INSTRUCTIONS TO FOLLOW - The data should be printed again, exactly.
<<<<
Estimates, from a fitted model

# ML-estimated phonon thermal conductivity [W/(m K)]; ML-estimated bulk modulus [GPa]
InP<sub>0.9</sub>Sb<sub>0.1</sub>, 24, 66
Sb<sub>2</sub>Te<sub>0.7</sub>Si<sub>0.3</sub>Ru, 1.9, 92
Ta0.7614Hf0.0486CoSb, 2.7, 150
ScTeAs, 3.8, 73
B<sub>5</sub>S<sub>3</sub>H<sub>5</sub>, 7.0, 11.2
La0.8722Y0.0178Fe4Sb12.02, 1.5, 91
Pb<sub>9</sub>Ga<sub>4</sub>Zn<sub>10</sub>Se<sub>2</sub>S<sub>23</sub>, 1.2, 45.6
LuNi<sub>0.8</sub>Co<sub>0.2</sub>Sb, 3.8, 103
Cu<sub>0.777</sub>Ag<sub>0.333</sub>Mn<sub>0.9</sub>As<sub>0.99</sub>, 1.6, 75
Mo0.243Ta0.567CoSb, 3.0, 146
GeBTe<sub>3</sub>, 1.9, 33.2
MgZrNi<sub>2</sub>Sb<sub>2</sub>, 3.5, 102
GeSbP<sub>3</sub>, 4.2, 43.7
InBa<sub>3</sub>P<sub>3</sub>, 1.3, 37.7
AlCu<sub>0.8</sub>Ag<sub>0.2</sub>Te<sub>2</sub>, 3.0, 52
LuCo<sub>0.28</sub>Ni<sub>0.72</sub>Sb, 3.9, 106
>>>>
SOLUTION TO THIS PROBLEM -
Estimates, from a fitted model

# ML-estimated phonon thermal conductivity [W/(m K)]; ML-estimated bulk modulus [GPa]
InP<sub>0.9</sub>Sb<sub>0.1</sub>, 24, 66
Sb<sub>2</sub>Te<sub>0.7</sub>Si<sub>0.3</sub>Ru, 1.9, 92
Ta0.7614Hf0.0486CoSb, 2.7, 150
ScTeAs, 3.8, 73
B<sub>5</sub>S<sub>3</sub>H<sub>5</sub>, 7.0, 11.2
La0.8722Y0.0178Fe4Sb12.02, 1.5, 91
Pb<sub>9</sub>Ga<sub>4</sub>Zn<sub>10</sub>Se<sub>2</sub>S<sub>23</sub>, 1.2, 45.6
LuNi<sub>0.8</sub>Co<sub>0.2</sub>Sb, 3.8, 103
Cu<sub>0.777</sub>Ag<sub>0.333</sub>Mn<sub>0.9</sub>As<sub>0.99</sub>, 1.6, 75
Mo0.243Ta0.567CoSb, 3.0, 146
GeBTe<sub>3</sub>, 1.9, 33.2
MgZrNi<sub>2</sub>Sb<sub>2</sub>, 3.5, 102
GeSbP<sub>3</sub>, 4.2, 43.7
InBa<sub>3</sub>P<sub>3</sub>, 1.3, 37.7
AlCu<sub>0.8</sub>Ag<sub>0.2</sub>Te<sub>2</sub>, 3.0, 52
LuCo<sub>0.28</sub>Ni<sub>0.72</sub>Sb, 3.9, 106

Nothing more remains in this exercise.